Your instructions: Retype all of the data that follows, line for line.

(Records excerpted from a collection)
━━━━━━━━━━━━━━━━━━━━

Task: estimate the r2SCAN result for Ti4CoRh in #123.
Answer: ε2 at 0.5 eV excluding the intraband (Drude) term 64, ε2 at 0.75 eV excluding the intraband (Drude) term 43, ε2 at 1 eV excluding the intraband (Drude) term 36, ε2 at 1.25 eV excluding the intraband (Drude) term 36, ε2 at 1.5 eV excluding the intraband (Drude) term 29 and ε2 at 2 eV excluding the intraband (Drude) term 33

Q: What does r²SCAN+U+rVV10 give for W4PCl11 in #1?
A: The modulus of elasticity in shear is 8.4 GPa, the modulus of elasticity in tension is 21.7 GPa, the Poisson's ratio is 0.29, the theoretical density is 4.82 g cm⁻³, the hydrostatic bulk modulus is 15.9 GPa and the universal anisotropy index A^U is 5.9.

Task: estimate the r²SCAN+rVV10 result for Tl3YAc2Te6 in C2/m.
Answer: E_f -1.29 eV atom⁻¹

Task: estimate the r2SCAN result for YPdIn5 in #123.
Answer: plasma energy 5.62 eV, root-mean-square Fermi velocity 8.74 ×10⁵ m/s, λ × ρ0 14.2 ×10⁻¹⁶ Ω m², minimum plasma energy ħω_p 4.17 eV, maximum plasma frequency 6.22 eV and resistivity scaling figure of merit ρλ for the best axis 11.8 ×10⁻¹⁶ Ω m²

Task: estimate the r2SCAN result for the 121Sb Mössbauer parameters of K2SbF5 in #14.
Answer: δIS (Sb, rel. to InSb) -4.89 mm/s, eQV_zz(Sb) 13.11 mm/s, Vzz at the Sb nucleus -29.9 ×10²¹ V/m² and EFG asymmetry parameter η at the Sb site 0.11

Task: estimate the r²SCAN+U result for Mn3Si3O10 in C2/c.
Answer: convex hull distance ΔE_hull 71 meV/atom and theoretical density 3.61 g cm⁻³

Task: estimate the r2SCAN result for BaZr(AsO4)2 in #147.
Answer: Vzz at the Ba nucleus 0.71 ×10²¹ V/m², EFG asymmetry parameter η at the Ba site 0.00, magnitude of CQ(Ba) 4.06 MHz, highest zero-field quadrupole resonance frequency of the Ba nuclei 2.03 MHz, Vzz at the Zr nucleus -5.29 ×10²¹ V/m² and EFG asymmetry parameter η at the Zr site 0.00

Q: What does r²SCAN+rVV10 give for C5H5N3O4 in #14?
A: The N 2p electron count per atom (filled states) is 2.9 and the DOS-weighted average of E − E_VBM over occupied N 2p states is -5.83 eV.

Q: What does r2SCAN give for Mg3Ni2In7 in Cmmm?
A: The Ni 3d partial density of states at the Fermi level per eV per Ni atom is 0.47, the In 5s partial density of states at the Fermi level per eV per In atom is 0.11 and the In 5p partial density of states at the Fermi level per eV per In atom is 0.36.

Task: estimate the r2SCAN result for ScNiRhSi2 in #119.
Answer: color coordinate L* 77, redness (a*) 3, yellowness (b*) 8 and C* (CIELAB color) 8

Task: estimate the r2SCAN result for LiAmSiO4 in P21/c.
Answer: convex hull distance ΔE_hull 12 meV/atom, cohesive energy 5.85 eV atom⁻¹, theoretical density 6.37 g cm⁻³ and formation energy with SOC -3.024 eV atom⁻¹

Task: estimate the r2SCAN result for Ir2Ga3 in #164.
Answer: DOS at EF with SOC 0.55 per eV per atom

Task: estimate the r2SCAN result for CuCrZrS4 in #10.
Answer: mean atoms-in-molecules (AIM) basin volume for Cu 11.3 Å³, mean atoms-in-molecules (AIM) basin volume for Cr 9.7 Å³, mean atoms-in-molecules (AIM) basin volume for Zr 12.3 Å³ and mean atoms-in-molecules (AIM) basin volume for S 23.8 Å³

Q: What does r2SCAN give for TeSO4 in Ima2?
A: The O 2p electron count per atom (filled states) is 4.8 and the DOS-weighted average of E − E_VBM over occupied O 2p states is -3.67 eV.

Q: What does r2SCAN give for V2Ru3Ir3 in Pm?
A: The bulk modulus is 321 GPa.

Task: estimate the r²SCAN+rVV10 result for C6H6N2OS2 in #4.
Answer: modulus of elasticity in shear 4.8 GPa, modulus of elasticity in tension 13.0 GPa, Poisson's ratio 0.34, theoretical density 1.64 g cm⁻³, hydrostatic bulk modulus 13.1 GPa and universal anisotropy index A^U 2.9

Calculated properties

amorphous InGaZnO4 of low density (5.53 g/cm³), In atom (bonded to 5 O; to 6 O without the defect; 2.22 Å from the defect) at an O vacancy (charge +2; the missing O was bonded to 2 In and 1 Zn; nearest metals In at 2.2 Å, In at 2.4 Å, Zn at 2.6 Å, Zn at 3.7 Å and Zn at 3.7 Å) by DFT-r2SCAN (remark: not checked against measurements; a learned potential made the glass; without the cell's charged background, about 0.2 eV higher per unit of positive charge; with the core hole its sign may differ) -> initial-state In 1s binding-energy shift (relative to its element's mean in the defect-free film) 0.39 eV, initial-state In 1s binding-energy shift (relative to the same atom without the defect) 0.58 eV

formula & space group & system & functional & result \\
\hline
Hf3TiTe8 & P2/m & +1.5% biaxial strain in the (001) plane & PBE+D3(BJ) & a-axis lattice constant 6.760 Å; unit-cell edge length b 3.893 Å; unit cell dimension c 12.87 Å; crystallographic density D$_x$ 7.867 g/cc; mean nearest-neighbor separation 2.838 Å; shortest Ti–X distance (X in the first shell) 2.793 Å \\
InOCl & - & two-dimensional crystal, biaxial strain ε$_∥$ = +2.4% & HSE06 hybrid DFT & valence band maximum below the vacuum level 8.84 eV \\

━━━━━━━━━━━━━━━━━━━━

Output for this task:
Task: estimate the r2SCAN result for Ti4CoRh in #123.
Answer: ε2 at 0.5 eV excluding the intraband (Drude) term 64, ε2 at 0.75 eV excluding the intraband (Drude) term 43, ε2 at 1 eV excluding the intraband (Drude) term 36, ε2 at 1.25 eV excluding the intraband (Drude) term 36, ε2 at 1.5 eV excluding the intraband (Drude) term 29 and ε2 at 2 eV excluding the intraband (Drude) term 33

Q: What does r²SCAN+U+rVV10 give for W4PCl11 in #1?
A: The modulus of elasticity in shear is 8.4 GPa, the modulus of elasticity in tension is 21.7 GPa, the Poisson's ratio is 0.29, the theoretical density is 4.82 g cm⁻³, the hydrostatic bulk modulus is 15.9 GPa and the universal anisotropy index A^U is 5.9.

Task: estimate the r²SCAN+rVV10 result for Tl3YAc2Te6 in C2/m.
Answer: E_f -1.29 eV atom⁻¹

Task: estimate the r2SCAN result for YPdIn5 in #123.
Answer: plasma energy 5.62 eV, root-mean-square Fermi velocity 8.74 ×10⁵ m/s, λ × ρ0 14.2 ×10⁻¹⁶ Ω m², minimum plasma energy ħω_p 4.17 eV, maximum plasma frequency 6.22 eV and resistivity scaling figure of merit ρλ for the best axis 11.8 ×10⁻¹⁶ Ω m²

Task: estimate the r2SCAN result for the 121Sb Mössbauer parameters of K2SbF5 in #14.
Answer: δIS (Sb, rel. to InSb) -4.89 mm/s, eQV_zz(Sb) 13.11 mm/s, Vzz at the Sb nucleus -29.9 ×10²¹ V/m² and EFG asymmetry parameter η at the Sb site 0.11

Task: estimate the r²SCAN+U result for Mn3Si3O10 in C2/c.
Answer: convex hull distance ΔE_hull 71 meV/atom and theoretical density 3.61 g cm⁻³

Task: estimate the r2SCAN result for BaZr(AsO4)2 in #147.
Answer: Vzz at the Ba nucleus 0.71 ×10²¹ V/m², EFG asymmetry parameter η at the Ba site 0.00, magnitude of CQ(Ba) 4.06 MHz, highest zero-field quadrupole resonance frequency of the Ba nuclei 2.03 MHz, Vzz at the Zr nucleus -5.29 ×10²¹ V/m² and EFG asymmetry parameter η at the Zr site 0.00

Q: What does r²SCAN+rVV10 give for C5H5N3O4 in #14?
A: The N 2p electron count per atom (filled states) is 2.9 and the DOS-weighted average of E − E_VBM over occupied N 2p states is -5.83 eV.

Q: What does r2SCAN give for Mg3Ni2In7 in Cmmm?
A: The Ni 3d partial density of states at the Fermi level per eV per Ni atom is 0.47, the In 5s partial density of states at the Fermi level per eV per In atom is 0.11 and the In 5p partial density of states at the Fermi level per eV per In atom is 0.36.

Task: estimate the r2SCAN result for ScNiRhSi2 in #119.
Answer: color coordinate L* 77, redness (a*) 3, yellowness (b*) 8 and C* (CIELAB color) 8

Task: estimate the r2SCAN result for LiAmSiO4 in P21/c.
Answer: convex hull distance ΔE_hull 12 meV/atom, cohesive energy 5.85 eV atom⁻¹, theoretical density 6.37 g cm⁻³ and formation energy with SOC -3.024 eV atom⁻¹

Task: estimate the r2SCAN result for Ir2Ga3 in #164.
Answer: DOS at EF with SOC 0.55 per eV per atom

Task: estimate the r2SCAN result for CuCrZrS4 in #10.
Answer: mean atoms-in-molecules (AIM) basin volume for Cu 11.3 Å³, mean atoms-in-molecules (AIM) basin volume for Cr 9.7 Å³, mean atoms-in-molecules (AIM) basin volume for Zr 12.3 Å³ and mean atoms-in-molecules (AIM) basin volume for S 23.8 Å³

Q: What does r2SCAN give for TeSO4 in Ima2?
A: The O 2p electron count per atom (filled states) is 4.8 and the DOS-weighted average of E − E_VBM over occupied O 2p states is -3.67 eV.

Q: What does r2SCAN give for V2Ru3Ir3 in Pm?
A: The bulk modulus is 321 GPa.

Task: estimate the r²SCAN+rVV10 result for C6H6N2OS2 in #4.
Answer: modulus of elasticity in shear 4.8 GPa, modulus of elasticity in tension 13.0 GPa, Poisson's ratio 0.34, theoretical density 1.64 g cm⁻³, hydrostatic bulk modulus 13.1 GPa and universal anisotropy index A^U 2.9

Calculated properties

amorphous InGaZnO4 of low density (5.53 g/cm³), In atom (bonded to 5 O; to 6 O without the defect; 2.22 Å from the defect) at an O vacancy (charge +2; the missing O was bonded to 2 In and 1 Zn; nearest metals In at 2.2 Å, In at 2.4 Å, Zn at 2.6 Å, Zn at 3.7 Å and Zn at 3.7 Å) by DFT-r2SCAN (remark: not checked against measurements; a learned potential made the glass; without the cell's charged background, about 0.2 eV higher per unit of positive charge; with the core hole its sign may differ) -> initial-state In 1s binding-energy shift (relative to its element's mean in the defect-free film) 0.39 eV, initial-state In 1s binding-energy shift (relative to the same atom without the defect) 0.58 eV

formula & space group & system & functional & result \\
\hline
Hf3TiTe8 & P2/m & +1.5% biaxial strain in the (001) plane & PBE+D3(BJ) & a-axis lattice constant 6.760 Å; unit-cell edge length b 3.893 Å; unit cell dimension c 12.87 Å; crystallographic density D$_x$ 7.867 g/cc; mean nearest-neighbor separation 2.838 Å; shortest Ti–X distance (X in the first shell) 2.793 Å \\
InOCl & - & two-dimensional crystal, biaxial strain ε$_∥$ = +2.4% & HSE06 hybrid DFT & valence band maximum below the vacuum level 8.84 eV \\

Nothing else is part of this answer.